Copy out again, unchanged, the listing below from the line that has "r2SCAN gives the" through the line that has "r2SCAN ΔSCF on".

- _Material provided_
-----

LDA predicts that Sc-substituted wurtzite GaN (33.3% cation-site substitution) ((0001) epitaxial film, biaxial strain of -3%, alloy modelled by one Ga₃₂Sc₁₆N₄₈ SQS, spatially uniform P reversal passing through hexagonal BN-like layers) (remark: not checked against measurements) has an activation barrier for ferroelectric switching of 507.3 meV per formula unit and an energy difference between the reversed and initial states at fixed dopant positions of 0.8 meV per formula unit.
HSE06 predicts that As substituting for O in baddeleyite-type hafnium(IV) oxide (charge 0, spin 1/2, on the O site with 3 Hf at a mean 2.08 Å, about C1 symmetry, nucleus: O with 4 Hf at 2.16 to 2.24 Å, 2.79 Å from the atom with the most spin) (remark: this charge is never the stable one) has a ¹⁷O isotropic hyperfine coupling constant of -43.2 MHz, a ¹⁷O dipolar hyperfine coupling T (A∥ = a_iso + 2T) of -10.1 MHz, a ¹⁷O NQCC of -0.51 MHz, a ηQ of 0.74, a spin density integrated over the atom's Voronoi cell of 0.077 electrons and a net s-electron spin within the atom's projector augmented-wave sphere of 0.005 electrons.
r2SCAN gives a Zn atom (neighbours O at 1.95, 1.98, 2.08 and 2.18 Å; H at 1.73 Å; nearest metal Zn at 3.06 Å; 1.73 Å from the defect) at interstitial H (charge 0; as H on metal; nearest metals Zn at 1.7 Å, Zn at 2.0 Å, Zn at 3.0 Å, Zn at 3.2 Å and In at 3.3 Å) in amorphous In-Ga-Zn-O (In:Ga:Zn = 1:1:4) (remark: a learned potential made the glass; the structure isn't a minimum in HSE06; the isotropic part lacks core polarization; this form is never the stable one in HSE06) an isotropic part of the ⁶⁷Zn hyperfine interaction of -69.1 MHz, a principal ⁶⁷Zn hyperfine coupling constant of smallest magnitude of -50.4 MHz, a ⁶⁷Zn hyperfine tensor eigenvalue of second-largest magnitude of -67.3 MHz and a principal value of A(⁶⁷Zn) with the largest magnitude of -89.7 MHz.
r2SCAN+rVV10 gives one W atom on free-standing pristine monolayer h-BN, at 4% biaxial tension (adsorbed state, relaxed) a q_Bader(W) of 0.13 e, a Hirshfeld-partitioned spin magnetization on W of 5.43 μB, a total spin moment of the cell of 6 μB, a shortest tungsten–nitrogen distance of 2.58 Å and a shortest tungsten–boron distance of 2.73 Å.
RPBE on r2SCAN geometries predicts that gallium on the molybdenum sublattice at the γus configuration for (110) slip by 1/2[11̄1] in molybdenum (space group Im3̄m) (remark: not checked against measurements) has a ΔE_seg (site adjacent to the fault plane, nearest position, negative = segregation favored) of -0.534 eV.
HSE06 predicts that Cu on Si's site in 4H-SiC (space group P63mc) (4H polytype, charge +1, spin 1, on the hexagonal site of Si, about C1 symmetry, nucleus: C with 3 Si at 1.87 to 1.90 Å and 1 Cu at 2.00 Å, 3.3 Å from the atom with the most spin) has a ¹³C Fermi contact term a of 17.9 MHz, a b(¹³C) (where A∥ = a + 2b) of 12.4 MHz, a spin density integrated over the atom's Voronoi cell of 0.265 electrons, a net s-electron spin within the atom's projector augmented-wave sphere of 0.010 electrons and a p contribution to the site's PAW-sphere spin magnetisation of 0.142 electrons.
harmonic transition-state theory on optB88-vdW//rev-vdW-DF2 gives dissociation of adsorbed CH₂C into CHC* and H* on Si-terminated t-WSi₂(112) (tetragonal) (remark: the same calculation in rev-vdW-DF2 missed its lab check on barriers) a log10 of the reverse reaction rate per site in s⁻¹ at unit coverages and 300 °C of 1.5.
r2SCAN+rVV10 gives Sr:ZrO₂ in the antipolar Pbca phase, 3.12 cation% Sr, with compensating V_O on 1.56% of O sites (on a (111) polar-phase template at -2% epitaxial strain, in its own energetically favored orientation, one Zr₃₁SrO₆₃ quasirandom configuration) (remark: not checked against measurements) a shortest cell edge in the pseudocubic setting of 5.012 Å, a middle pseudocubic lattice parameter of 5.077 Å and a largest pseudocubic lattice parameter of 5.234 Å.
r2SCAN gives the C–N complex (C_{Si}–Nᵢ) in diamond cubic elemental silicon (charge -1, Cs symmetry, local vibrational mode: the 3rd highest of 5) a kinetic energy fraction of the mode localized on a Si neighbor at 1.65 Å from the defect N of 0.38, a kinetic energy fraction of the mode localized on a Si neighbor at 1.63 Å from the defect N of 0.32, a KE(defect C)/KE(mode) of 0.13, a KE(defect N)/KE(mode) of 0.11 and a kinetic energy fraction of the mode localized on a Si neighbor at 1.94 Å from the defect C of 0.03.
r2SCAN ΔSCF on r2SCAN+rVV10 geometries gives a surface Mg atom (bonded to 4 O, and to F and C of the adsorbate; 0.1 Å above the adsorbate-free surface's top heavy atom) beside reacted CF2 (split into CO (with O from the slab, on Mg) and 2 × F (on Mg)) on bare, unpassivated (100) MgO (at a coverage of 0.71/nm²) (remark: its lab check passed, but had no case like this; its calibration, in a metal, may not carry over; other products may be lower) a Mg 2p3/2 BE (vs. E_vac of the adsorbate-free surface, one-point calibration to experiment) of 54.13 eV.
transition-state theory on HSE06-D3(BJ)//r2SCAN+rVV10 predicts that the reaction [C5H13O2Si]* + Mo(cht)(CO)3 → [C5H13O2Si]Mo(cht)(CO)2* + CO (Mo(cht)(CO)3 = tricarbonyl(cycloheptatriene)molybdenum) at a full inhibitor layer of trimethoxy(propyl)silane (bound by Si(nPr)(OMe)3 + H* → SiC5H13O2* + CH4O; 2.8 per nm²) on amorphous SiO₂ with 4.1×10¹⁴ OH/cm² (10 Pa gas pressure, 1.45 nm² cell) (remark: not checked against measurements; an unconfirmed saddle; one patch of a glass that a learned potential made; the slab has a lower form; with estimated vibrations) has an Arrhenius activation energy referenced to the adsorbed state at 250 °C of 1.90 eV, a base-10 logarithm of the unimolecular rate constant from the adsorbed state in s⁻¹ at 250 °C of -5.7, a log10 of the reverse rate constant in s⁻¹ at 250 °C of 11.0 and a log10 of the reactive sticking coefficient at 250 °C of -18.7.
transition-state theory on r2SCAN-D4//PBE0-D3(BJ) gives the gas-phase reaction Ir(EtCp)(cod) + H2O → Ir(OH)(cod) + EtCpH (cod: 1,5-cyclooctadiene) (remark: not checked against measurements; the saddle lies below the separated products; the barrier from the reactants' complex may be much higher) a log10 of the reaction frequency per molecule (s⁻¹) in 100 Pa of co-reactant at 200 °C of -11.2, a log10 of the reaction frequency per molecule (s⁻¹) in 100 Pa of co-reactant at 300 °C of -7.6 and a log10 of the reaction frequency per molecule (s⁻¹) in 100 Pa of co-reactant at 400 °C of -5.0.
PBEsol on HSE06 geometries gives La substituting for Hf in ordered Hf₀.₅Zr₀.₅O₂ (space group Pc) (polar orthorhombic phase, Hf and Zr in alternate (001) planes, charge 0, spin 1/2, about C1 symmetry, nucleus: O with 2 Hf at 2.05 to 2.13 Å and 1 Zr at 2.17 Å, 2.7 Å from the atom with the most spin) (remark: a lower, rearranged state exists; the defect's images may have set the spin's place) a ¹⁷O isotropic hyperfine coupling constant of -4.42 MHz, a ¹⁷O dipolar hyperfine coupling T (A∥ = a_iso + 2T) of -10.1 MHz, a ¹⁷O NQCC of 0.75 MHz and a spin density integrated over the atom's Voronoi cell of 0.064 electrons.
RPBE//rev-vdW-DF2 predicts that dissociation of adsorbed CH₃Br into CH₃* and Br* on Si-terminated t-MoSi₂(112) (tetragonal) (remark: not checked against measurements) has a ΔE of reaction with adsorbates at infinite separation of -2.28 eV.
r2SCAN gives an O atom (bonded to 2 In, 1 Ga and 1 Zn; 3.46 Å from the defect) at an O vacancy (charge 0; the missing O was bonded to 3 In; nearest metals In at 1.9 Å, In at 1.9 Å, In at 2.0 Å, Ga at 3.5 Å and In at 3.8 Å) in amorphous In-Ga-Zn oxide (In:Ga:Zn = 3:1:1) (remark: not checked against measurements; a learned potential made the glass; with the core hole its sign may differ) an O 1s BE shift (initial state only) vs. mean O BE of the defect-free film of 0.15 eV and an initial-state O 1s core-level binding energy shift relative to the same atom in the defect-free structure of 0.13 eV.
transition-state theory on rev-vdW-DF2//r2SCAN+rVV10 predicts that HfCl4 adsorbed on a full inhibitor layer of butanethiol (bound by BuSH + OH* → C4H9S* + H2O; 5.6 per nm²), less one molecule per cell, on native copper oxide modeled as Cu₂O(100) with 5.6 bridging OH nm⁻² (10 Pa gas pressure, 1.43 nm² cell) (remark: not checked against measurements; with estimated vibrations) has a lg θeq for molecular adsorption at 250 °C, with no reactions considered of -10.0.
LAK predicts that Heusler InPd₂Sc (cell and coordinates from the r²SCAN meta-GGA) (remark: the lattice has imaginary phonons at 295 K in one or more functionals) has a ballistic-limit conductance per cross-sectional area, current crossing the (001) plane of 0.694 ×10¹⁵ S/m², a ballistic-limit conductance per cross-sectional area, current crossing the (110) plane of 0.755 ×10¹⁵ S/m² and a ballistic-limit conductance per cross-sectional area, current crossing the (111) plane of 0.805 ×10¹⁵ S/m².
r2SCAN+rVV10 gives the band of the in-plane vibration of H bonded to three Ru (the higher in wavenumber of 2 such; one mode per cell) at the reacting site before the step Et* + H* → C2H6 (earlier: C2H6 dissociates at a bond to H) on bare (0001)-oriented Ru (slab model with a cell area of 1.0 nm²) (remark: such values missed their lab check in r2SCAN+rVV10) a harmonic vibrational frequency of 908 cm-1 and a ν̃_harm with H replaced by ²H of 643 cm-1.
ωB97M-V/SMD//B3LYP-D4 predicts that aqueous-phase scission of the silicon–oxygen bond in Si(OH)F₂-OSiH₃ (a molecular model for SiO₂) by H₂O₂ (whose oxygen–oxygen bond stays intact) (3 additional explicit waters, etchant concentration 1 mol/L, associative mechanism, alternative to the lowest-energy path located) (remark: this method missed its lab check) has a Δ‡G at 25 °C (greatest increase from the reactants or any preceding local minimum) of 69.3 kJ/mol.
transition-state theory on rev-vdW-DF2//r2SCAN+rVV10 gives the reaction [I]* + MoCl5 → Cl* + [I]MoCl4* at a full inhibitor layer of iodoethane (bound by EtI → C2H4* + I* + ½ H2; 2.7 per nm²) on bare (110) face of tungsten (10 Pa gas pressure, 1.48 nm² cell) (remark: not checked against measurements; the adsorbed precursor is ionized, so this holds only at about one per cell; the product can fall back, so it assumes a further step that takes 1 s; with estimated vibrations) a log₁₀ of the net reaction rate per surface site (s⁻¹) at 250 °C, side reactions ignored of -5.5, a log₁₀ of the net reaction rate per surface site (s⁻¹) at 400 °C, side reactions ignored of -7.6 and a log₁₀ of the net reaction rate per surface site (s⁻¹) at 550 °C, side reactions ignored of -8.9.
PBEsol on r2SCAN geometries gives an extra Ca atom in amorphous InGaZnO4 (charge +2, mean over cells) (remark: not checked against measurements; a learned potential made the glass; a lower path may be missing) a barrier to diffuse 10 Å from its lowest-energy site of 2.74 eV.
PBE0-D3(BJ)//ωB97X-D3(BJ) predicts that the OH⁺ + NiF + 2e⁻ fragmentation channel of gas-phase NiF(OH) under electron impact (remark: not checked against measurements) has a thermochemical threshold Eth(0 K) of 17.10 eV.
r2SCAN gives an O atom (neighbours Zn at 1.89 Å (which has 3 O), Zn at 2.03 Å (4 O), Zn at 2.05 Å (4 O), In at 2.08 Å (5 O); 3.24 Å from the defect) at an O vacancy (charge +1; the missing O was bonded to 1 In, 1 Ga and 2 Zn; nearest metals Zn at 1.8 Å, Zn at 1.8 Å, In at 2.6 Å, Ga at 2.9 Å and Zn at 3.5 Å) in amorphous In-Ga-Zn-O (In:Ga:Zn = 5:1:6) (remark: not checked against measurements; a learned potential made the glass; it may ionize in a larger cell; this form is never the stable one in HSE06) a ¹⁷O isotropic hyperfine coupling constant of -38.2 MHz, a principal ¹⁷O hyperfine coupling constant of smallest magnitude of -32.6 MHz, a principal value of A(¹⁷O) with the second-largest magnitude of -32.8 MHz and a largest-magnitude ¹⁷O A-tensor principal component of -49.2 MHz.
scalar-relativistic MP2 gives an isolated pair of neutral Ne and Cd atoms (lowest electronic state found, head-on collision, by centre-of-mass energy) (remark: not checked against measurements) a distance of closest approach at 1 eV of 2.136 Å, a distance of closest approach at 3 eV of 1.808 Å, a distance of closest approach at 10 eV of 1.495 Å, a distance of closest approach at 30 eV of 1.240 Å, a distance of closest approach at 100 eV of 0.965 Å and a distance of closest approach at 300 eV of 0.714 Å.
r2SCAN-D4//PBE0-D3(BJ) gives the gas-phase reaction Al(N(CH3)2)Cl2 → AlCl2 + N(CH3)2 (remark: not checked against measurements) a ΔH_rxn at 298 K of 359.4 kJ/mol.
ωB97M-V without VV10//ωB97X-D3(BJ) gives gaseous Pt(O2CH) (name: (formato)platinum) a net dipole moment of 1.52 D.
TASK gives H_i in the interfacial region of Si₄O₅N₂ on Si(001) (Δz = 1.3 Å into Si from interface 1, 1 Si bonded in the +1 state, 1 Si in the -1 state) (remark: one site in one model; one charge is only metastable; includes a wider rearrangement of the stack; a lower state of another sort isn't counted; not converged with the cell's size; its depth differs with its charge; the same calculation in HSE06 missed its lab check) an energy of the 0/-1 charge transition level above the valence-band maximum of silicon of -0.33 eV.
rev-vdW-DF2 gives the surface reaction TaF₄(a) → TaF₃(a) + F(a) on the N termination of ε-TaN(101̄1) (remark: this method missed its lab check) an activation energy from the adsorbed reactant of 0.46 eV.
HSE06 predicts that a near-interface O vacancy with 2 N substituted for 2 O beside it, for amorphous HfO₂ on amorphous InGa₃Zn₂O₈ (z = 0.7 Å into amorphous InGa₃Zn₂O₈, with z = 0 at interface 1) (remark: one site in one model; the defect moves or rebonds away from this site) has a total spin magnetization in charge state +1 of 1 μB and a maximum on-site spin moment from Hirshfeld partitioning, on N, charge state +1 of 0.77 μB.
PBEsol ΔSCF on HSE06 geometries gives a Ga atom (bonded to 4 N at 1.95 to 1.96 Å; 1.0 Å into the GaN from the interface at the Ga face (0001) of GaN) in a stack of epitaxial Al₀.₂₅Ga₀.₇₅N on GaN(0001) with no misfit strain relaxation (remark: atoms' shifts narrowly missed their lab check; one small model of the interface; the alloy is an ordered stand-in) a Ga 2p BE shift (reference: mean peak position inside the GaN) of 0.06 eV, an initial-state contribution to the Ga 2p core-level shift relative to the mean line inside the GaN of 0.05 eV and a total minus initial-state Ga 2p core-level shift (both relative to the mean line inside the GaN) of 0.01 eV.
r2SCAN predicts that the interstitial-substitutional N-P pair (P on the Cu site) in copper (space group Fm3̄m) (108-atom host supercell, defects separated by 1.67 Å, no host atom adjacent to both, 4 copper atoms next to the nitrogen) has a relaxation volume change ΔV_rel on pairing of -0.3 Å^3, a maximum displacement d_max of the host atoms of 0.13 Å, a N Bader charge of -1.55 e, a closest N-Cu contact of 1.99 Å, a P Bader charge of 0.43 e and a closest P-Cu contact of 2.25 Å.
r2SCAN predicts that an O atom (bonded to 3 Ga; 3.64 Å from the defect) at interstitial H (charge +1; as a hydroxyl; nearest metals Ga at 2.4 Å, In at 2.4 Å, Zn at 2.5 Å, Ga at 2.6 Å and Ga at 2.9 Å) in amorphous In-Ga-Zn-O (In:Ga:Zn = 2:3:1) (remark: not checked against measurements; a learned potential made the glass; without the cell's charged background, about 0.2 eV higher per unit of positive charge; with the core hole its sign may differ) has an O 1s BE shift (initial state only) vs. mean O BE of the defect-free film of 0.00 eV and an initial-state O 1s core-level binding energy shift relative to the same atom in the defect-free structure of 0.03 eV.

-----

- _Solution to this task_
r2SCAN gives the C–N complex (C_{Si}–Nᵢ) in diamond cubic elemental silicon (charge -1, Cs symmetry, local vibrational mode: the 3rd highest of 5) a kinetic energy fraction of the mode localized on a Si neighbor at 1.65 Å from the defect N of 0.38, a kinetic energy fraction of the mode localized on a Si neighbor at 1.63 Å from the defect N of 0.32, a KE(defect C)/KE(mode) of 0.13, a KE(defect N)/KE(mode) of 0.11 and a kinetic energy fraction of the mode localized on a Si neighbor at 1.94 Å from the defect C of 0.03.
r2SCAN ΔSCF on r2SCAN+rVV10 geometries gives a surface Mg atom (bonded to 4 O, and to F and C of the adsorbate; 0.1 Å above the adsorbate-free surface's top heavy atom) beside reacted CF2 (split into CO (with O from the slab, on Mg) and 2 × F (on Mg)) on bare, unpassivated (100) MgO (at a coverage of 0.71/nm²) (remark: its lab check passed, but had no case like this; its calibration, in a metal, may not carry over; other products may be lower) a Mg 2p3/2 BE (vs. E_vac of the adsorbate-free surface, one-point calibration to experiment) of 54.13 eV.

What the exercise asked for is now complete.